Once the line with "(BEEF-vdW) -1.16 eV" is found in the entries below, repeat it and each following line exactly, up to and including the line with "functional -2.17 eV". Add no other lines.

═════ Data section

compound	space group	system	method	result
Pt7Zn(111) slab	Fm-3m, cubic	-	an ML model of the study of adsorption in HSE06 (starting from r²SCAN's structures)	F adsorption energy (HSE06) 0.58 eV
MgMo3N4	R-3m	(01-18) surface	ML-RPBE	energy of hydrogen adsorption with the revised Perdew–Burke–Ernzerhof (RPBE) functional -0.48 eV
Zn2MoTl(001) slab	P4/mmm, tetragonal	-	an ML model of the study of adsorption in HSE06+D4 (starting from r²SCAN+rVV10's structures)	energy of adsorption of CO from the D4-corrected HSE06 hybrid functional -1.07 eV
SmTaON2	P212121	(100) surface	ML-BEEF-vdW, on RPBE's structures	Cl adsorption energy (BEEF-vdW) -1.16 eV
Tm2V3Ge4(01-12) slab	R-3, rhombohedral	-	ML-RPBE	energy of oxygen adsorption with the revised Perdew–Burke–Ernzerhof (RPBE) functional -2.17 eV
LaMg4In2	P42/mnm	(211) surface	ML-RPBE	energy of sulfur adsorption with the revised Perdew–Burke–Ernzerhof (RPBE) functional -2.37 eV
Zr2Ta2N3(31-1) slab	C2/m, monoclinic	-	ML-DFT (r2SCAN)	DFT-r2SCAN adsorption energy of atomic chlorine -2.45 eV
NaMg3As4(0001) slab	P-3m1, trigonal	-	ML-RPBE	energy of oxygen adsorption with the revised Perdew–Burke–Ernzerhof (RPBE) functional 0.49 eV
Y3Zr9P2N(0001) slab	P-3m1, trigonal	-	ML-DFT (r2SCAN)	E_ads of OH (r2SCAN) -2.86 eV
MgGa	P4/mmm	(113) surface	ML-RPBE	energy of chlorine adsorption with the revised Perdew–Burke–Ernzerhof (RPBE) functional -1.52 eV
Sc11Cu4Al9(100) slab	Cmmm, orthorhombic	-	ML-DFT (r2SCAN)	DFT-r2SCAN adsorption energy of atomic chlorine -3.09 eV
Mn3Pd3Zn2(11-20) slab	R3m, rhombohedral	-	an ML model of the study of adsorption in HSE06 (starting from r²SCAN's structures)	energy of adsorption of OH from the Heyd–Scuseria–Ernzerhof (HSE06) functional -0.80 eV
Y13Ag4MoN4(001) slab	P4/nmm, tetragonal	-	an ML model of the study of adsorption in HSE06+D4 (starting from r²SCAN's structures)	H* adsorption energy ΔE_ads (hybrid DFT, HSE06+D4) -1.00 eV
MnNi2	Immm	(013) surface	an ML model of the study of adsorption in HSE06+D4 (starting from r²SCAN's structures)	O* adsorption energy ΔE_ads (hybrid DFT, HSE06+D4) -0.50 eV
Ti3MnMo(010) slab	C2/m, monoclinic	-	an ML model of the study of adsorption in HSE06+D4 (starting from r²SCAN's structures)	energy of adsorption of OH from the D4-corrected HSE06 hybrid functional -2.46 eV
SrMgGa3Cu(111) slab	Fmmm, orthorhombic	-	an ML model of the study of adsorption in HSE06 (starting from r²SCAN's structures)	Cl adsorption energy (HSE06) -1.94 eV
V2RhSn2(001) slab	P4/nmm, tetragonal	-	ML-RPBE	ΔE_OH* (RPBE) 0.40 eV
LaRu2SiN(130) slab	Cmcm, orthorhombic	-	ML-RPBE	ΔE_OH* (RPBE) -1.06 eV
Lu5Re2C7(031) slab	Cmmm, orthorhombic	-	ML-RPBE	energy of hydrogen adsorption with the revised Perdew–Burke–Ernzerhof (RPBE) functional -0.81 eV
Al5Zn8Ga5Ir6(001) slab	C2/m, monoclinic	-	ML-RPBE	energy of nitrogen adsorption with the revised Perdew–Burke–Ernzerhof (RPBE) functional 0.57 eV
Rh2PdSi(112) slab	Cmcm, orthorhombic	-	ML-BEEF-vdW, on RPBE's structures	O adsorption energy (BEEF-vdW) 0.25 eV
Y6Rh7Al16(110) slab	Fm-3m, cubic	-	ML-DFT (r2SCAN)	DFT-r2SCAN adsorption energy of atomic hydrogen -1.17 eV
PdMo2(110) slab	Immm, orthorhombic	-	an ML model of the study of adsorption in HSE06 (starting from r²SCAN's structures)	O adsorption energy (HSE06) -1.25 eV
BaRhIrP2	I-4m2	(110) surface	an ML model of the study of adsorption in HSE06+D4 (starting from r²SCAN's structures)	energy of adsorption of OH from the D4-corrected HSE06 hybrid functional -1.05 eV
VCu4Si(100) slab	C2/m, monoclinic	-	ML-DFT (r2SCAN)	DFT-r2SCAN adsorption energy of atomic hydrogen -0.49 eV
TiTa2W	Immm	(105) surface	an ML model of the study of adsorption in HSE06 (starting from r²SCAN's structures)	H adsorption energy (HSE06) -1.19 eV
Sc3Mg4Al(103) slab	I4/mmm, tetragonal	-	ML-RPBE	ΔE_CO* (RPBE) -2.43 eV
Pd2Sb(0001) slab	P-62m, hexagonal	-	an ML model of the study of adsorption in HSE06+D4 (starting from r²SCAN's structures)	C* adsorption energy ΔE_ads (hybrid DFT, HSE06+D4) 3.83 eV
TmZr5(10-10) slab	P-62m, hexagonal	-	ML-RPBE	ΔE_OH* (RPBE) -2.16 eV
MnZn3InRu(102) slab	P4/mmm, tetragonal	-	an ML model of the study of adsorption in HSE06 (starting from r²SCAN+rVV10's structures)	S adsorption energy (HSE06) -1.65 eV
L12 Ni3In(111) slab	-	-	ML-RPBE	energy of nitrogen adsorption with the revised Perdew–Burke–Ernzerhof (RPBE) functional -0.01 eV
LiAgSn2Se3(012) slab	P-1, triclinic	-	ML-DFT (r2SCAN)	DFT-r2SCAN adsorption energy of atomic carbon 4.78 eV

══════════

● Solution
SmTaON2	P212121	(100) surface	ML-BEEF-vdW, on RPBE's structures	Cl adsorption energy (BEEF-vdW) -1.16 eV
Tm2V3Ge4(01-12) slab	R-3, rhombohedral	-	ML-RPBE	energy of oxygen adsorption with the revised Perdew–Burke–Ernzerhof (RPBE) functional -2.17 eV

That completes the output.